*TASK TO COMPLETE*: Some of the lines below need repeating. Reproduce exactly those between the lines holding "[r2SCAN] Hf2GaN in" and "[AM05] SnNi5As2, (001)-oriented", inclusive.

*DATA FOR THIS EXERCISE*:
......

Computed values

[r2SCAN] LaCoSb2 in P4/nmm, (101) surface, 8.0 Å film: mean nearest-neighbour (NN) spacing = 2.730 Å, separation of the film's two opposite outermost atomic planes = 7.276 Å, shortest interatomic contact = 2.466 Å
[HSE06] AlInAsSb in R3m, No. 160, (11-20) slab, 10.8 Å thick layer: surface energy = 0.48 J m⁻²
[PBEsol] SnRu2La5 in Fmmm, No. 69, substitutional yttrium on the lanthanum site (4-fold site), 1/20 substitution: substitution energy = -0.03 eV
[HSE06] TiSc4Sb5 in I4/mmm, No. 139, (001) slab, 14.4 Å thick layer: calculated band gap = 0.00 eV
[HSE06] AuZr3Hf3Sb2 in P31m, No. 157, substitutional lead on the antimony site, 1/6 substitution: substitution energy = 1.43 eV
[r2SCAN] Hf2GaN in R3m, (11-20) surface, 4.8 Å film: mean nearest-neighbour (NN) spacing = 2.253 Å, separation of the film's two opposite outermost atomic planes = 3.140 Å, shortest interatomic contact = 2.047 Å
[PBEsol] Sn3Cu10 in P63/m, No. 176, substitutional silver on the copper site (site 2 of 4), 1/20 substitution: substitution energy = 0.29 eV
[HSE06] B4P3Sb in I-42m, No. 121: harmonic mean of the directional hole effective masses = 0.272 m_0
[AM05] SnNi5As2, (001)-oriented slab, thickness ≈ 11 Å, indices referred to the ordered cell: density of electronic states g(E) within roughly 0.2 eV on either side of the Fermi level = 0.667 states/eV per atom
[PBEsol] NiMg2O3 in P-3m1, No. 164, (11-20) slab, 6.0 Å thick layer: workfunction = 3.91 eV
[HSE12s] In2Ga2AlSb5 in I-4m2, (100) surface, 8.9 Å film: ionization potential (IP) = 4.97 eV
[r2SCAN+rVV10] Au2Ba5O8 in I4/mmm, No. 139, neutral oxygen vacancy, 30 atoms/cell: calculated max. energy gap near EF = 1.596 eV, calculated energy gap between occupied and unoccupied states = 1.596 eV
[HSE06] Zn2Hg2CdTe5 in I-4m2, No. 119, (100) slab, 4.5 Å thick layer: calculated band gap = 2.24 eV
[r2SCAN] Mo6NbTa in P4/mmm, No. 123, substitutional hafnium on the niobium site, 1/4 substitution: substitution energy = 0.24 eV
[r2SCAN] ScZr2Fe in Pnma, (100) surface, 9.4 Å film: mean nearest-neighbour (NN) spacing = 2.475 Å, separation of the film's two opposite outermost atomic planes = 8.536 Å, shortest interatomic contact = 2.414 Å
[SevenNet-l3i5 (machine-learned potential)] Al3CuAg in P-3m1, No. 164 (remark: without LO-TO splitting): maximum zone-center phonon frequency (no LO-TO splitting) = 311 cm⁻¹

......

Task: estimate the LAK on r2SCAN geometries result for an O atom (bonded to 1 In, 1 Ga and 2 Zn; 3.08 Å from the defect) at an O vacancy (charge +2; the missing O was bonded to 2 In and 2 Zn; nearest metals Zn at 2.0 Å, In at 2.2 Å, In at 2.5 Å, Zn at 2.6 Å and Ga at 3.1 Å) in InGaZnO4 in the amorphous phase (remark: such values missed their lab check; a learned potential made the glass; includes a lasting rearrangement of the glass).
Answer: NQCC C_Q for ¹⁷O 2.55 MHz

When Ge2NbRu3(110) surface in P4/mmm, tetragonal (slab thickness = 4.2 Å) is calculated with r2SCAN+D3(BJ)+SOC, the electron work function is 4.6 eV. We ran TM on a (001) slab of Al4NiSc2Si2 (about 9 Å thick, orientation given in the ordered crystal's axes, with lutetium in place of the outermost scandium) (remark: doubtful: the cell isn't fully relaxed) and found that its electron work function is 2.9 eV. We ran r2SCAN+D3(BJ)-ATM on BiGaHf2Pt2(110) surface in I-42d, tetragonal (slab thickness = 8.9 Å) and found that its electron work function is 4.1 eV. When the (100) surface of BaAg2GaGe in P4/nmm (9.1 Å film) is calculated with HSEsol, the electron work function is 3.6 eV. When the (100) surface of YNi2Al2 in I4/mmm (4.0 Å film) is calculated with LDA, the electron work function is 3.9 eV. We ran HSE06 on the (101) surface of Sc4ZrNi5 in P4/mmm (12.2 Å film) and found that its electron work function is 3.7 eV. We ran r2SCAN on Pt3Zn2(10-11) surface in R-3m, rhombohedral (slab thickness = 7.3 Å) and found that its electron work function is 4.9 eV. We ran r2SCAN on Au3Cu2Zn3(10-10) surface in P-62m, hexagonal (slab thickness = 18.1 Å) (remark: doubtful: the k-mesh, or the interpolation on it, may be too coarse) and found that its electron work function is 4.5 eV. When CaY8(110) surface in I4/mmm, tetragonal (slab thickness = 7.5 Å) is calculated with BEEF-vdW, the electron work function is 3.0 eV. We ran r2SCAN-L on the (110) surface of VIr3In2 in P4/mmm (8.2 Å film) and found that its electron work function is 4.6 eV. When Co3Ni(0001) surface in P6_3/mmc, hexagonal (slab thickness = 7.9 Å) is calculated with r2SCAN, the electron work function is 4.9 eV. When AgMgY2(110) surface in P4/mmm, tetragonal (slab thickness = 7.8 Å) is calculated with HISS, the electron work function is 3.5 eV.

......

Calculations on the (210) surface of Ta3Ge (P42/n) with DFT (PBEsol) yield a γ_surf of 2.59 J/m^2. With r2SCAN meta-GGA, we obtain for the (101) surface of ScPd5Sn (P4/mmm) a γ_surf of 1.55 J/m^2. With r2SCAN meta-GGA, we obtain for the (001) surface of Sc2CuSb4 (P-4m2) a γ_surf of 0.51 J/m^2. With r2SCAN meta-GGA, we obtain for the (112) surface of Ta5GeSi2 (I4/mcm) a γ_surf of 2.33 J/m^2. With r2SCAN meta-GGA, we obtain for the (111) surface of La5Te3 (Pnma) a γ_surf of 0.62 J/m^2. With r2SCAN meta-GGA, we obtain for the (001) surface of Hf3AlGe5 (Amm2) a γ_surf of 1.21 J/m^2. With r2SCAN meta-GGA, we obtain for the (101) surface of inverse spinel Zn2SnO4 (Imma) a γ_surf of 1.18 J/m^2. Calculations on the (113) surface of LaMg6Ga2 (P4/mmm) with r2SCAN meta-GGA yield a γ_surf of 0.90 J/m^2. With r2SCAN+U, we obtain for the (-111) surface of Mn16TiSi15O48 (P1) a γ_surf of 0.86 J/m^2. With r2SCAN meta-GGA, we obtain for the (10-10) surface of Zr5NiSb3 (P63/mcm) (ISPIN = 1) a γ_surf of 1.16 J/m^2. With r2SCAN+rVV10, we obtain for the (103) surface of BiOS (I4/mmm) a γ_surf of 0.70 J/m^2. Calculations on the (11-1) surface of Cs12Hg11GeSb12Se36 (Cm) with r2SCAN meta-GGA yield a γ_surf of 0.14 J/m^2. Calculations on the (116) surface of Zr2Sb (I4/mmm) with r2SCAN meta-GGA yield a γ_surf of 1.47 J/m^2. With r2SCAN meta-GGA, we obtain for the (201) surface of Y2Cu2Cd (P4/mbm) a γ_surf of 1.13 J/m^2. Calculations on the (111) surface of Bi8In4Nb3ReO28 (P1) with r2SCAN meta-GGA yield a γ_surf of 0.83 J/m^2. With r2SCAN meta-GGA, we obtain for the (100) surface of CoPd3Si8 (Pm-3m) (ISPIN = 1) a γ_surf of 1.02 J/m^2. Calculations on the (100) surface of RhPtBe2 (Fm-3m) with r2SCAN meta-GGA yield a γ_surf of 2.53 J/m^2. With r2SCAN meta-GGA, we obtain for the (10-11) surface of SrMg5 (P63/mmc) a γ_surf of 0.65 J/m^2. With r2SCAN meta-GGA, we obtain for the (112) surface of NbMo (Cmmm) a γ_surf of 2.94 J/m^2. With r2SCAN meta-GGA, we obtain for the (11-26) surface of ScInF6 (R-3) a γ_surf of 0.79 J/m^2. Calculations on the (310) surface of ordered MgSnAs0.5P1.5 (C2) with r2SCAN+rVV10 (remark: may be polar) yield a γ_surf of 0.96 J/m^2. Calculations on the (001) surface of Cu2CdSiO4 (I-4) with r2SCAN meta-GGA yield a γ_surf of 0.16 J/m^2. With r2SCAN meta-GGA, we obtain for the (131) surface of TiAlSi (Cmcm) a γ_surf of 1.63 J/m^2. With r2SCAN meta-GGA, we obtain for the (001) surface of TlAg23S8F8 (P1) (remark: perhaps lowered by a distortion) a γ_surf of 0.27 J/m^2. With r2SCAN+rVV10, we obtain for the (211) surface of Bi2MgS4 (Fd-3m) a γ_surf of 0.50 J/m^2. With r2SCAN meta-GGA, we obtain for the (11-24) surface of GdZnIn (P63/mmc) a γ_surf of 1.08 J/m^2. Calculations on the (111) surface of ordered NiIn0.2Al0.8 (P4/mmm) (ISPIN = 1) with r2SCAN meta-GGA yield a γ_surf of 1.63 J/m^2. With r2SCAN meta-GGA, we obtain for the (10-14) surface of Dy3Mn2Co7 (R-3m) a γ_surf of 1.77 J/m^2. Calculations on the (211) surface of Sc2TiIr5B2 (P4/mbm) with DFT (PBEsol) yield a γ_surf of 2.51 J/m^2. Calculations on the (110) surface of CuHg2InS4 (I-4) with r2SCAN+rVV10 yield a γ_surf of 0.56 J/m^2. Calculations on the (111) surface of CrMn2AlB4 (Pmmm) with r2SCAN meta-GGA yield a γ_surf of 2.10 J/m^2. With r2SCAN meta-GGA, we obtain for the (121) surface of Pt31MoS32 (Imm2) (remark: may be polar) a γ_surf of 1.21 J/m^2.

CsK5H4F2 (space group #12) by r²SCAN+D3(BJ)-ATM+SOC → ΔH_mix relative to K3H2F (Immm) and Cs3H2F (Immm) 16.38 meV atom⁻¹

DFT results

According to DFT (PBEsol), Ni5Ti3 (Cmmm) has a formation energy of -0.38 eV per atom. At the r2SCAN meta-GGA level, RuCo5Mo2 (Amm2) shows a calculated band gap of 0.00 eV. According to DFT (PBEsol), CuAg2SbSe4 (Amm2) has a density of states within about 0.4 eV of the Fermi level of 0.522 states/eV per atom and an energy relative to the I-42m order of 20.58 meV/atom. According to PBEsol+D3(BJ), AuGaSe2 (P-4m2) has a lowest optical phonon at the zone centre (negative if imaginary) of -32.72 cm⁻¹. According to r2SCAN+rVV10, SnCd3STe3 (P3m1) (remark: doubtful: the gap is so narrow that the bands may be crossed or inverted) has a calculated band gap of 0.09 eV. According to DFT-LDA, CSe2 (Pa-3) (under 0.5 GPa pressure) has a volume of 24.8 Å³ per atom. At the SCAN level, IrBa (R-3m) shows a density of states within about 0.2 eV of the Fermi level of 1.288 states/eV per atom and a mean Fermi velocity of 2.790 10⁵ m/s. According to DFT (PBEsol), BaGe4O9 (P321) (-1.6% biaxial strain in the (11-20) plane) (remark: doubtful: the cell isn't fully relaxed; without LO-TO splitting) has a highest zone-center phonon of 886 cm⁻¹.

......

*REPLY TO THE EXERCISE*:
[r2SCAN] Hf2GaN in R3m, (11-20) surface, 4.8 Å film: mean nearest-neighbour (NN) spacing = 2.253 Å, separation of the film's two opposite outermost atomic planes = 3.140 Å, shortest interatomic contact = 2.047 Å
[PBEsol] Sn3Cu10 in P63/m, No. 176, substitutional silver on the copper site (site 2 of 4), 1/20 substitution: substitution energy = 0.29 eV
[HSE06] B4P3Sb in I-42m, No. 121: harmonic mean of the directional hole effective masses = 0.272 m_0
[AM05] SnNi5As2, (001)-oriented slab, thickness ≈ 11 Å, indices referred to the ordered cell: density of electronic states g(E) within roughly 0.2 eV on either side of the Fermi level = 0.667 states/eV per atom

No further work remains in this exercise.